ABOUT THIS EXERCISE: Which lines in the listing below contain the word "adsorption"? Copy each one.

GIVEN RECORDS:
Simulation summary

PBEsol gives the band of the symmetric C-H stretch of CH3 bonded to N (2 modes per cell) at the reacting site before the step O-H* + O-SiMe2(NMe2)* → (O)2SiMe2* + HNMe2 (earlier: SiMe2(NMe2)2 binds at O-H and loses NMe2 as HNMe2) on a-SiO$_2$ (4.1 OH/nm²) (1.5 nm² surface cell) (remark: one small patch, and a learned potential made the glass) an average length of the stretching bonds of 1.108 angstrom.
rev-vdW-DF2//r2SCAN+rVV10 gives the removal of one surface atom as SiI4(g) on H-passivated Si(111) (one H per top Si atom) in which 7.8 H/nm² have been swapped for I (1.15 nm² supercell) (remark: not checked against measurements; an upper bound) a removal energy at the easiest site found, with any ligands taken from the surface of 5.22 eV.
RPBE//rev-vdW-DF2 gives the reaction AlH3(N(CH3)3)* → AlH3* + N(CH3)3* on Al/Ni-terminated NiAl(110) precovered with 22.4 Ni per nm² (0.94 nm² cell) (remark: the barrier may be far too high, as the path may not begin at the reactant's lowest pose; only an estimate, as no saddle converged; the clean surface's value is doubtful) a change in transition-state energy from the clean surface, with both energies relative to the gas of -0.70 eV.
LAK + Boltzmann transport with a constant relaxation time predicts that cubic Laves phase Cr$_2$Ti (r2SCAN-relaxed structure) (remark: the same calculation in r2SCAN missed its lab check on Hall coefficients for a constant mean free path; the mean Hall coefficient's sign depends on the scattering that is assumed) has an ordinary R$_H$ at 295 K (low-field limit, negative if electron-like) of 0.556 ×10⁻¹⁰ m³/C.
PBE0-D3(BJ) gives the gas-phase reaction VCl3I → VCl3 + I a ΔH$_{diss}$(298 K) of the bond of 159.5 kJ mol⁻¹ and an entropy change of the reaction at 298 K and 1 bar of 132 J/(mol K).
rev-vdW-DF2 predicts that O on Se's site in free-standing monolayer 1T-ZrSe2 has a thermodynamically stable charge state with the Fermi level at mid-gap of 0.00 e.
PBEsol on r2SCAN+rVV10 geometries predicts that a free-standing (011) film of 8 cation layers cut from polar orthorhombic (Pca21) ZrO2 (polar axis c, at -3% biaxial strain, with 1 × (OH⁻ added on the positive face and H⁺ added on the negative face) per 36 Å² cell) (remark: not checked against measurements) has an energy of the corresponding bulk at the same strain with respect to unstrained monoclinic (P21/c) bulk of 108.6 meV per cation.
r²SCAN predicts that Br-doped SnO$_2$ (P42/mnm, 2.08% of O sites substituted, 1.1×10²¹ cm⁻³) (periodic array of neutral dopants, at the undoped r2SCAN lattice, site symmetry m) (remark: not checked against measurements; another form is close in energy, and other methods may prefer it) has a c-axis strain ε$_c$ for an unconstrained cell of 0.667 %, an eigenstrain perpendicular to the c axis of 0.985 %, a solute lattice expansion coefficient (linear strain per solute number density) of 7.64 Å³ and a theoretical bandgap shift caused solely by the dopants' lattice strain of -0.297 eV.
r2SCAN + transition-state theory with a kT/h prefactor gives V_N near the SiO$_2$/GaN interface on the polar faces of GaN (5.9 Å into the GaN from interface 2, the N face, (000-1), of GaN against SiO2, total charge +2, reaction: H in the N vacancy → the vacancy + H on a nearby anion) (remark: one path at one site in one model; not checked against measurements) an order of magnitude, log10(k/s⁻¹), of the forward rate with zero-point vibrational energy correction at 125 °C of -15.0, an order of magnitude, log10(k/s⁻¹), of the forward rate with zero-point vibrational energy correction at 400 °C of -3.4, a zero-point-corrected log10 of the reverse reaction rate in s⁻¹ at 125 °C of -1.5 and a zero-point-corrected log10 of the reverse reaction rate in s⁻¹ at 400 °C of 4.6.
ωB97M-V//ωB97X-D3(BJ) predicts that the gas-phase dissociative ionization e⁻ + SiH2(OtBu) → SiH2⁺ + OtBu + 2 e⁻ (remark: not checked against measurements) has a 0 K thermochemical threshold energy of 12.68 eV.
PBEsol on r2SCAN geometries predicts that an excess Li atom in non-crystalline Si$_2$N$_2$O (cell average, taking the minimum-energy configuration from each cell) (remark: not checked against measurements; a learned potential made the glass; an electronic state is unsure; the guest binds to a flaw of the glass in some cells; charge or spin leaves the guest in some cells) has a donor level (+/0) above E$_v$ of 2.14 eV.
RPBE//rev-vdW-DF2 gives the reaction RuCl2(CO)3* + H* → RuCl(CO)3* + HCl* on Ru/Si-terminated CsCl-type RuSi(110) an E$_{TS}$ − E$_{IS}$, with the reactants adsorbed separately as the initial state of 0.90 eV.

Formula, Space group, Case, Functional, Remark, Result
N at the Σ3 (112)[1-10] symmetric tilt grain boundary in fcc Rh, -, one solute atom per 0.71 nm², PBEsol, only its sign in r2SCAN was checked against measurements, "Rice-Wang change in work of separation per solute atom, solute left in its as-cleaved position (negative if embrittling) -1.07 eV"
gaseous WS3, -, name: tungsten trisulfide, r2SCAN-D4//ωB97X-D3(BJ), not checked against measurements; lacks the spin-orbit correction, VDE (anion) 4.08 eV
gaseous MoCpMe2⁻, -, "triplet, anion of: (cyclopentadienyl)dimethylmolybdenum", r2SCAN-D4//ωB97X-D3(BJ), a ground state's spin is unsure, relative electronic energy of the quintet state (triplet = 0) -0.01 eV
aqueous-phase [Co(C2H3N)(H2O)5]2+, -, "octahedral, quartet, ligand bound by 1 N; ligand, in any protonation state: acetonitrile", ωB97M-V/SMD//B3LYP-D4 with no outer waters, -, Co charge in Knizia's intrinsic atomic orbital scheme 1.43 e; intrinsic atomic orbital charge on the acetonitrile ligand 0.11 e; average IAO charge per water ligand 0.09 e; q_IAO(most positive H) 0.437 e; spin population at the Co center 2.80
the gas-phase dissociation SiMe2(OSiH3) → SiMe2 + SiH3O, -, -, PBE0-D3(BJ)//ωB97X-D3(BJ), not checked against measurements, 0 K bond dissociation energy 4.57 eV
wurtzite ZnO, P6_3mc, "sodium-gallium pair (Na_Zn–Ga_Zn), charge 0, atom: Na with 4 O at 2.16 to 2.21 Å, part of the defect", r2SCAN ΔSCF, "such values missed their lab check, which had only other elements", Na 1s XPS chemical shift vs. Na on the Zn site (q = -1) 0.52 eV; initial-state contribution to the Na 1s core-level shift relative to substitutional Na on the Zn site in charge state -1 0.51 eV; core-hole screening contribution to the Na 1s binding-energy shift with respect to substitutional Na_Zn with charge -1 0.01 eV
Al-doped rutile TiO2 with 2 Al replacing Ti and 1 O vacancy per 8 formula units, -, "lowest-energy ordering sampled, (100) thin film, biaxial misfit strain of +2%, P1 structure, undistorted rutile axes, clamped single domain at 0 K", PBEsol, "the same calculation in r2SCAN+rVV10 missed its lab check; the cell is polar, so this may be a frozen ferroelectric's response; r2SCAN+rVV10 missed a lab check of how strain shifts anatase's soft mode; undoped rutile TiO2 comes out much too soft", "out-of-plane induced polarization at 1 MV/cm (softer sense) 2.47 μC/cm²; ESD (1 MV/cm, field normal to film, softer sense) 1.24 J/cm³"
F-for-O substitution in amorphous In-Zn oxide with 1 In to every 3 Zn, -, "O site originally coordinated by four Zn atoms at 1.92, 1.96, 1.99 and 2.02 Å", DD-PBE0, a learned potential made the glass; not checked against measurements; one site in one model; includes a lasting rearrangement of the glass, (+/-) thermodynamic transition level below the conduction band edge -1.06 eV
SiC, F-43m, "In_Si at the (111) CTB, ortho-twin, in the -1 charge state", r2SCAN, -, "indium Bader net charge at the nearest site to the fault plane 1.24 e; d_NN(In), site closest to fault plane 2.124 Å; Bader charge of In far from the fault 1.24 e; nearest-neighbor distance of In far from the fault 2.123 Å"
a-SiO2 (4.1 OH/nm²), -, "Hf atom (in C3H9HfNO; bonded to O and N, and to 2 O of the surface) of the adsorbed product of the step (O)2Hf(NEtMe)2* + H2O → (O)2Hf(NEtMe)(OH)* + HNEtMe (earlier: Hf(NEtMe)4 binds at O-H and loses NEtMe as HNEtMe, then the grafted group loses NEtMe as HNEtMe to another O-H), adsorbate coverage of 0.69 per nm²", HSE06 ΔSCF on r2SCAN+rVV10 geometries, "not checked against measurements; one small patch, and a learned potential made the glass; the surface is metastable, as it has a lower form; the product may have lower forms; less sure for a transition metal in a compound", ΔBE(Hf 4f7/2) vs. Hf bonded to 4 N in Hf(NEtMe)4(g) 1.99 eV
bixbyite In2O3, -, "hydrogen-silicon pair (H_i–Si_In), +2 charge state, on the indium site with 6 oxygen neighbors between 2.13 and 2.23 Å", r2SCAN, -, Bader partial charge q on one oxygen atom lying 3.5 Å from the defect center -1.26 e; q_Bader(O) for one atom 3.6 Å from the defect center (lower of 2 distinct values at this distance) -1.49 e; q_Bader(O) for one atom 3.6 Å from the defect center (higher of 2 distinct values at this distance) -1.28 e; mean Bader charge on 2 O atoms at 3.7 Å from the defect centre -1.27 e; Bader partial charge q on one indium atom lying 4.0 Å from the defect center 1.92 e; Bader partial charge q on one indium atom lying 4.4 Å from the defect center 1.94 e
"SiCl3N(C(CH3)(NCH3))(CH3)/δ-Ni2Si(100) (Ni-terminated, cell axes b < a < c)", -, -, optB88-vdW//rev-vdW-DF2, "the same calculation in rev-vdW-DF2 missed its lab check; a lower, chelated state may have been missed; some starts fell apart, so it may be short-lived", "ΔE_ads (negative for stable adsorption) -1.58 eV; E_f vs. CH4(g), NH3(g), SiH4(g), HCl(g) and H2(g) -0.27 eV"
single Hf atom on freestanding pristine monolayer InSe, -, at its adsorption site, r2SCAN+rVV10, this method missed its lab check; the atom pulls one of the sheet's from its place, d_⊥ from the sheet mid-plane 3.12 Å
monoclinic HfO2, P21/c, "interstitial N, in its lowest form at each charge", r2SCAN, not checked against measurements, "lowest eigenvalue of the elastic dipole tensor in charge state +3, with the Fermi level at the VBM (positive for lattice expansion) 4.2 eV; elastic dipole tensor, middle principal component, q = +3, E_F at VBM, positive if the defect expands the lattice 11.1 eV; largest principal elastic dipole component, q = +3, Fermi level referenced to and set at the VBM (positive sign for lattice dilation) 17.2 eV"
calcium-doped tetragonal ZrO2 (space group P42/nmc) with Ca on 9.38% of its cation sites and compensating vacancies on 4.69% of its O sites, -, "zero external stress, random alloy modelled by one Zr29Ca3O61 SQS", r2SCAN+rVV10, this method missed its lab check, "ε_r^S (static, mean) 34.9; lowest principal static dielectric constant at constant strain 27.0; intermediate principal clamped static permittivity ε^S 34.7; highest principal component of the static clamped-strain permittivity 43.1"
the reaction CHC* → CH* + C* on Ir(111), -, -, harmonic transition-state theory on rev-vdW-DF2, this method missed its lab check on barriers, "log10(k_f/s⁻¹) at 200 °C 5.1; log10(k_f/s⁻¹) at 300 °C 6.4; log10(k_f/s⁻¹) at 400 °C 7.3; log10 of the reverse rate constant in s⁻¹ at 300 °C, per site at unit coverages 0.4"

YOUR RESPONSE:
"SiCl3N(C(CH3)(NCH3))(CH3)/δ-Ni2Si(100) (Ni-terminated, cell axes b < a < c)", -, -, optB88-vdW//rev-vdW-DF2, "the same calculation in rev-vdW-DF2 missed its lab check; a lower, chelated state may have been missed; some starts fell apart, so it may be short-lived", "ΔE_ads (negative for stable adsorption) -1.58 eV; E_f vs. CH4(g), NH3(g), SiH4(g), HCl(g) and H2(g) -0.27 eV"
single Hf atom on freestanding pristine monolayer InSe, -, at its adsorption site, r2SCAN+rVV10, this method missed its lab check; the atom pulls one of the sheet's from its place, d_⊥ from the sheet mid-plane 3.12 Å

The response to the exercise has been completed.